→ **Goal of the exercise**: From the data below, retype exactly the lines starting with the one that contains "#71: r²SCAN+rVV10 magnetization M 0.0 μB per atom" and ending with the one that contains "4.93 eV atom⁻¹", both included.

╭─ Data shown

Simulation summary

* MgCoF6 in R-3: r²SCAN+U calculated VBM–CBM gap 2.1 eV
* Br7Rb2Tl5 in #71: r²SCAN+rVV10 magnetization M 0.0 μB per atom
* CsMnTe2 in #15: DFT-PBE heat of formation -0.6 eV atom⁻¹
* Br6PtTe2 in #2: rev-vdW-DF2 calculated VBM–CBM gap 1.2 eV
* Li5CuSbAs in Pmma: DFT-r2SCAN heat of formation -0.6 eV atom⁻¹
* hexagonal delafossite AgFeO2: r²SCAN+U calculated density 6.50 g/cc, energy relative to competing phases -29 meV/atom [expt.: AgFeO2 (delafossite, R-3m): density 6.39 g/cm³ (single crystal, Berman balance in toluene)]
* Mn3O6Zn in #146: DFT-r2SCAN heat of formation -2.0 eV atom⁻¹
* Ge2K5NiO8 in #2: r²SCAN+U calculated density 2.97 g/cc, energy relative to competing phases 75 meV/atom
* AlNaO6Pt2 in #12: r²SCAN+rVV10 calculated density 7.26 g/cc, energy relative to competing phases 50 meV/atom, cohesive energy (E_coh) 4.93 eV atom⁻¹
* Be2LaMn2 in #139: DFT-r2SCAN max. atomic moment 3.65 μ_B, magnetisation μ0M 0.00 T, magnitude of the spin polarisation of the Fermi-level density of states 0.0 %, energy gain of the FM state over the most stable alternative spin configuration -29.1 meV per magnetic atom
* Tl2PtSe2 in Cmmm: r²SCAN+rVV10 magnetization M 0.0 μB per atom
* Cu9O8 in #2: DFT-r2SCAN cell volume per atom 12 Å³ per atom
* BaI3Sr in #156: DFT-HSE06 calculated VBM–CBM gap 0.8 eV
* In4Pt5Th2 in #160: DFT-r2SCAN magnetization M 0.0 μB per atom
* (HClO)2(Cl2) in P21/c: r²SCAN+D4 cell volume per atom 20 Å³ per atom
* Cu2K6Sb7Sn5 in #156, spin-unpolarized: DFT-r2SCAN calculated density 4.39 g/cc, cohesive energy (E_coh) 2.69 eV atom⁻¹, DOS at EF 0.184 per eV per atom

╰─

→ **Response box**:
* Br7Rb2Tl5 in #71: r²SCAN+rVV10 magnetization M 0.0 μB per atom
* CsMnTe2 in #15: DFT-PBE heat of formation -0.6 eV atom⁻¹
* Br6PtTe2 in #2: rev-vdW-DF2 calculated VBM–CBM gap 1.2 eV
* Li5CuSbAs in Pmma: DFT-r2SCAN heat of formation -0.6 eV atom⁻¹
* hexagonal delafossite AgFeO2: r²SCAN+U calculated density 6.50 g/cc, energy relative to competing phases -29 meV/atom [expt.: AgFeO2 (delafossite, R-3m): density 6.39 g/cm³ (single crystal, Berman balance in toluene)]
* Mn3O6Zn in #146: DFT-r2SCAN heat of formation -2.0 eV atom⁻¹
* Ge2K5NiO8 in #2: r²SCAN+U calculated density 2.97 g/cc, energy relative to competing phases 75 meV/atom
* AlNaO6Pt2 in #12: r²SCAN+rVV10 calculated density 7.26 g/cc, energy relative to competing phases 50 meV/atom, cohesive energy (E_coh) 4.93 eV atom⁻¹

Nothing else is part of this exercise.